REQUIRED WORK: Your job with the data below: print everything from the line that holds "DFT results" down to the line that holds "- tetragonal CaHfV<sub>2</sub>O<sub>8</sub>(100)", ends included, exactly, and nothing else.

RECORDS SHOWN:
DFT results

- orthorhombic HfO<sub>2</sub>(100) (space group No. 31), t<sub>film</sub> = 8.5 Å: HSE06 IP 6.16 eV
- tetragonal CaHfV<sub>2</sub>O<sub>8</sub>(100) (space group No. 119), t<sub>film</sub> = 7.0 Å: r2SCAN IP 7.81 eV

...

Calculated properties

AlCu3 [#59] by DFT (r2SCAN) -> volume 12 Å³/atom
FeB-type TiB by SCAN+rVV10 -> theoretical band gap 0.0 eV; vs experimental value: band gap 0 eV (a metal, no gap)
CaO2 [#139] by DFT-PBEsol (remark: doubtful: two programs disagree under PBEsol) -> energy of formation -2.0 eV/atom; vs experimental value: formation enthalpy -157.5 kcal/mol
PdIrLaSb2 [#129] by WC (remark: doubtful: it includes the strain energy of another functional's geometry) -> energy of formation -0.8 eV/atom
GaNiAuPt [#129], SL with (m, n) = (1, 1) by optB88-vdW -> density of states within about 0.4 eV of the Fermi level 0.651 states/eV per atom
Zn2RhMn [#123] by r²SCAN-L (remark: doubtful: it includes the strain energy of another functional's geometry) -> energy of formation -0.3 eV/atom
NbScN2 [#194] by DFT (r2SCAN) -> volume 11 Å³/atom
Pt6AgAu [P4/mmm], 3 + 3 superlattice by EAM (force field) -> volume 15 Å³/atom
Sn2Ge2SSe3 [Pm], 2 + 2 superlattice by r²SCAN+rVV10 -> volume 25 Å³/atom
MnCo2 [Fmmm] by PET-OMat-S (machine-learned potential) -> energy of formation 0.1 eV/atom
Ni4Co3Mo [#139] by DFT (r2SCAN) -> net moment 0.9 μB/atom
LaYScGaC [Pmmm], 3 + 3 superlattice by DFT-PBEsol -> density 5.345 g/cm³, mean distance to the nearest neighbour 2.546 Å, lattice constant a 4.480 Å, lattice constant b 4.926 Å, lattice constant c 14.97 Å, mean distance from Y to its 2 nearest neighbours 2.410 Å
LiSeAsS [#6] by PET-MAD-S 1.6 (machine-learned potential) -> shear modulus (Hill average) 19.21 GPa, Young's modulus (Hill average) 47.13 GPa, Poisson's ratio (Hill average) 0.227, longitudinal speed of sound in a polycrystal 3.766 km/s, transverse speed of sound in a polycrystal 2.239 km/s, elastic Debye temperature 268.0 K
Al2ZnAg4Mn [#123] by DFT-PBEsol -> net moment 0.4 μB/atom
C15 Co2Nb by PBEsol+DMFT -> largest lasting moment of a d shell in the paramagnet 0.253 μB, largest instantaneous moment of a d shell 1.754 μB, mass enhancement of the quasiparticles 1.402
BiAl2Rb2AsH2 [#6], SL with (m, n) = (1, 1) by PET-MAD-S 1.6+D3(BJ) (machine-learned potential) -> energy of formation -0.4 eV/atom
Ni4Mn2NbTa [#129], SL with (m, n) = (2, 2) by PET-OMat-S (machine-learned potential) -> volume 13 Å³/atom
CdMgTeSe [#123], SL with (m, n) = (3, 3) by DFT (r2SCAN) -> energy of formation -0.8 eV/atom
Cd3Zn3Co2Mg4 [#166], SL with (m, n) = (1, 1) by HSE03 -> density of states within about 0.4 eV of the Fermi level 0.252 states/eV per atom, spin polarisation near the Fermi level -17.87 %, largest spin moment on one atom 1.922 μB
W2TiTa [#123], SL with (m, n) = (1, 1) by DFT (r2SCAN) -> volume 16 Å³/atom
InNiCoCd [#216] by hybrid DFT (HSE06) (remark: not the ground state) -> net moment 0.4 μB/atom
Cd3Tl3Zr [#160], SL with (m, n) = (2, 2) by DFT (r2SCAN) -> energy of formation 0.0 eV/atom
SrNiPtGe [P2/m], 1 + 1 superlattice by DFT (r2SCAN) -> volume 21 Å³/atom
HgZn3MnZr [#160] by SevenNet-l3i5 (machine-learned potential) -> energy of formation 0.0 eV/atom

TASK RESULT:
DFT results

- orthorhombic HfO<sub>2</sub>(100) (space group No. 31), t<sub>film</sub> = 8.5 Å: HSE06 IP 6.16 eV
- tetragonal CaHfV<sub>2</sub>O<sub>8</sub>(100) (space group No. 119), t<sub>film</sub> = 7.0 Å: r2SCAN IP 7.81 eV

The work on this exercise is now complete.